◆ THE PROBLEM
Write out every line exactly, from the first line of the records below through the line that contains "Answer: isotropic static".

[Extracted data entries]
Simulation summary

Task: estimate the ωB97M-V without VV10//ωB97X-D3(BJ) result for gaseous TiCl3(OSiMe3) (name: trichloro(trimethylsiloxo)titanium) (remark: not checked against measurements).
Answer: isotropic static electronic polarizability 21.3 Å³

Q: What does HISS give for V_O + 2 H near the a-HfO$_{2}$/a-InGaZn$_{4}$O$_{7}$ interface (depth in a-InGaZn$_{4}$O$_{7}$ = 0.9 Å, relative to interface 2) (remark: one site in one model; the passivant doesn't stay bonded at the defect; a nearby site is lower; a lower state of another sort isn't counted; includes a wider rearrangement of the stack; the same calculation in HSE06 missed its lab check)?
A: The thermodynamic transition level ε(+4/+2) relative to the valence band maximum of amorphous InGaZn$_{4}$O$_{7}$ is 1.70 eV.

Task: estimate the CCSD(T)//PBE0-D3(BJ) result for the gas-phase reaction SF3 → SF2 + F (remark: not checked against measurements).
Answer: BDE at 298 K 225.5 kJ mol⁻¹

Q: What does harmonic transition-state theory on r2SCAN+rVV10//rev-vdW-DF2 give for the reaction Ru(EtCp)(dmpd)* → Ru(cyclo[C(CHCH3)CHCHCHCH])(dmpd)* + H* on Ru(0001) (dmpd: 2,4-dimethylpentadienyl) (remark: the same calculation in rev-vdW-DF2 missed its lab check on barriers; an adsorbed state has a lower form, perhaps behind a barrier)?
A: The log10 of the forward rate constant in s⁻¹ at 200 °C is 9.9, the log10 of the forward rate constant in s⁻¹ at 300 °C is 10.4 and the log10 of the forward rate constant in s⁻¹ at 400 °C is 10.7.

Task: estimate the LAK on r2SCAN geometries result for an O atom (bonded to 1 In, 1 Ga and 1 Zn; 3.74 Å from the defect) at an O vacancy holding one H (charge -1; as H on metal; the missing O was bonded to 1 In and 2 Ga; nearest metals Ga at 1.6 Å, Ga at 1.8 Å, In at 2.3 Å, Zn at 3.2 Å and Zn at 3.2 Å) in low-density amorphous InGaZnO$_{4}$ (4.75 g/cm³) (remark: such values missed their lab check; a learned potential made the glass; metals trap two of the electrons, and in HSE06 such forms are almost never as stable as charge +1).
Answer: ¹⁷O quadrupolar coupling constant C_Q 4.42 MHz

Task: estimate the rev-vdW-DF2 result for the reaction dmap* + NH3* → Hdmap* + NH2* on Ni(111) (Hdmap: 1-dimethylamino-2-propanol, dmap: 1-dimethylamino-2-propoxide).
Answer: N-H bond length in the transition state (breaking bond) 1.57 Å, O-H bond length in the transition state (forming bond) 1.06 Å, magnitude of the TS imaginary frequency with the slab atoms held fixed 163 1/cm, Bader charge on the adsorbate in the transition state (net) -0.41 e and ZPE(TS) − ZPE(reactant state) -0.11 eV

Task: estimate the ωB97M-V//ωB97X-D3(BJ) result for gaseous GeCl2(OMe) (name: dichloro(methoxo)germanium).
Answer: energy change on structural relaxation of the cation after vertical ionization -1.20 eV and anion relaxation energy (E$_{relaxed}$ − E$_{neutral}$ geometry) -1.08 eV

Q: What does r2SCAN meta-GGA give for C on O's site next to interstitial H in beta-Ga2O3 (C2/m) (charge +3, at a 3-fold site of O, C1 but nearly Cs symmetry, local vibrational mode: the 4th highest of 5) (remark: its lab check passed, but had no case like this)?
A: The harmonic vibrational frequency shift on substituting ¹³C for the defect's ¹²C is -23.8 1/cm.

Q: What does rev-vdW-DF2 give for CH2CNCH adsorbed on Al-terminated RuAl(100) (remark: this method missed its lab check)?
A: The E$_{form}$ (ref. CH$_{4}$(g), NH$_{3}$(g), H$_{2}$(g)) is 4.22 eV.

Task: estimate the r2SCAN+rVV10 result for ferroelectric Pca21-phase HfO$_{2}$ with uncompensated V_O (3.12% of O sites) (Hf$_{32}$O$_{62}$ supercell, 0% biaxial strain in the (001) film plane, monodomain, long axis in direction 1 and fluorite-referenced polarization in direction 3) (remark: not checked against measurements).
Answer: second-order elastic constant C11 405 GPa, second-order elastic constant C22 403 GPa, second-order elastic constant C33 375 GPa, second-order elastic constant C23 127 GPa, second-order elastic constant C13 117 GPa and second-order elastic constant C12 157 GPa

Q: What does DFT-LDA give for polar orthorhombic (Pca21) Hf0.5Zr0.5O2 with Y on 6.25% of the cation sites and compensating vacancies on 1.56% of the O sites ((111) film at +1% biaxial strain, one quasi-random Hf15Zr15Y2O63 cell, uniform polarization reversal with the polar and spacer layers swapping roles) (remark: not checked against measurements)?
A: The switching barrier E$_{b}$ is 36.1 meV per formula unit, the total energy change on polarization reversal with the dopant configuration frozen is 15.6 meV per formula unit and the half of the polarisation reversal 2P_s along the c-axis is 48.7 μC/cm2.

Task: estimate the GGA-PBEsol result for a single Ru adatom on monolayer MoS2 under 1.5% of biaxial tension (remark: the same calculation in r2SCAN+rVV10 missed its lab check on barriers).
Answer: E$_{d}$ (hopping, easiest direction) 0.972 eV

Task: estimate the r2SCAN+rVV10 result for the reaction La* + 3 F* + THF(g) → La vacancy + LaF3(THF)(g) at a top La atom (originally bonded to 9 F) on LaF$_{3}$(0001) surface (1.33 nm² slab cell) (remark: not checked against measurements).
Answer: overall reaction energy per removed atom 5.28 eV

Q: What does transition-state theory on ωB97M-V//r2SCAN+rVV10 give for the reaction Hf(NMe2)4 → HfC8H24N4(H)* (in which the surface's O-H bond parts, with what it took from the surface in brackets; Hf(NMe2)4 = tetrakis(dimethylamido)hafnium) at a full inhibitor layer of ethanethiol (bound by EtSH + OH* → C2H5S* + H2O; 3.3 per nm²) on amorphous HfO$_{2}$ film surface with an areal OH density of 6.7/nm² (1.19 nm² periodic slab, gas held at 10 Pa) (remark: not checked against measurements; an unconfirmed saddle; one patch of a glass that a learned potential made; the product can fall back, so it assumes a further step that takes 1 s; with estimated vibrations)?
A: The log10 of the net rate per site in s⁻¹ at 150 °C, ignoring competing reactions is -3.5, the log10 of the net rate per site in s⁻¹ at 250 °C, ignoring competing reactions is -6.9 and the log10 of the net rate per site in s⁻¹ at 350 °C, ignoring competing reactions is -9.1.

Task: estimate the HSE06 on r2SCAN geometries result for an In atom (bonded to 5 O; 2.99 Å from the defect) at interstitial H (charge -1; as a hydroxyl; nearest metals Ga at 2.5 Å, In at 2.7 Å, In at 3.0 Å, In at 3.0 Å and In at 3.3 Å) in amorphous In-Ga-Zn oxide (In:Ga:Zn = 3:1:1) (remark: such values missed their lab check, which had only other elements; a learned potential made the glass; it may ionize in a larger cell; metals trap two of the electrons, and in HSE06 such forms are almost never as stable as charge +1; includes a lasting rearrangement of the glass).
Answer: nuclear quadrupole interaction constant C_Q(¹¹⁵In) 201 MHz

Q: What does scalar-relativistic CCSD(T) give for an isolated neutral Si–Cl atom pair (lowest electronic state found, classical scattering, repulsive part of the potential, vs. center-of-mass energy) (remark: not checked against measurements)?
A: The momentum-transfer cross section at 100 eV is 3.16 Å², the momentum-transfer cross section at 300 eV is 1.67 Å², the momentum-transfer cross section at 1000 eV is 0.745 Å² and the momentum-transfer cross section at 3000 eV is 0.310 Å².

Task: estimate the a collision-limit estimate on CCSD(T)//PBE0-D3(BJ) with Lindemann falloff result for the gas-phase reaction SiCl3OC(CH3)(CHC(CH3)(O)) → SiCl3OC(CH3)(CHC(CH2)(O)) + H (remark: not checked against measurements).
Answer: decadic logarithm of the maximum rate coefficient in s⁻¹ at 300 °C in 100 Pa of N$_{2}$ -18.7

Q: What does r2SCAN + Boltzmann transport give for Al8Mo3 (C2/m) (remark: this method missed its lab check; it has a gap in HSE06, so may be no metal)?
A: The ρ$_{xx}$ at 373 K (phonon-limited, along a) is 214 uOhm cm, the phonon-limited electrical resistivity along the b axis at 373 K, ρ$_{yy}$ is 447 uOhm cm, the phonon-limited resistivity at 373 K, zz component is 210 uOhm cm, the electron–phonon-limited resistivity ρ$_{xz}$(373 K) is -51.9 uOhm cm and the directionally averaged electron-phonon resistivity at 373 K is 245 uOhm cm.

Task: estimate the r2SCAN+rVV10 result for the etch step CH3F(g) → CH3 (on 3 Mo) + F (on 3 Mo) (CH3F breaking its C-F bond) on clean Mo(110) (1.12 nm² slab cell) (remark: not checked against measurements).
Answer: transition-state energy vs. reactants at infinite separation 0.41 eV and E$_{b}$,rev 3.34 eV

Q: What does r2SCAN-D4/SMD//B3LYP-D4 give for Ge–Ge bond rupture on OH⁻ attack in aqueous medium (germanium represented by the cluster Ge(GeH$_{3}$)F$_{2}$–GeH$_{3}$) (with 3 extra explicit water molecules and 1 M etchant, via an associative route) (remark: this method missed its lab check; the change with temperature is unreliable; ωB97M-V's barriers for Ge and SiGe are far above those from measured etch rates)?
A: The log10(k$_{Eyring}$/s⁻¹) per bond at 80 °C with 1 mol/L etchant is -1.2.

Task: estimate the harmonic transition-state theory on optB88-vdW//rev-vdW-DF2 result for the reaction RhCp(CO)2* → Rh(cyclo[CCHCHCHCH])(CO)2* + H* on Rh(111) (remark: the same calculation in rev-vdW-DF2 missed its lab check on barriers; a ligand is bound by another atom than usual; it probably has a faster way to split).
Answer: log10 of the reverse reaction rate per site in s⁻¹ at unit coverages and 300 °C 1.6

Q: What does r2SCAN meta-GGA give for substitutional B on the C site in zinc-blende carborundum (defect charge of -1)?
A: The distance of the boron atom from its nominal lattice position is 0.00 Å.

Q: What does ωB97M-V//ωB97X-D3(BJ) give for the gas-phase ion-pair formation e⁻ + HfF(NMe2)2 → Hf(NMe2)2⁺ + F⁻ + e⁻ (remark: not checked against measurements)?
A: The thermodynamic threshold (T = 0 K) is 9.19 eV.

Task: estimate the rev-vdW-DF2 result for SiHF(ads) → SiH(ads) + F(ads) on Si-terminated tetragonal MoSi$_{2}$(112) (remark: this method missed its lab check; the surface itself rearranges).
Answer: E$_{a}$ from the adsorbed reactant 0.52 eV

◆ FINAL ANSWER
Simulation summary

Task: estimate the ωB97M-V without VV10//ωB97X-D3(BJ) result for gaseous TiCl3(OSiMe3) (name: trichloro(trimethylsiloxo)titanium) (remark: not checked against measurements).
Answer: isotropic static electronic polarizability 21.3 Å³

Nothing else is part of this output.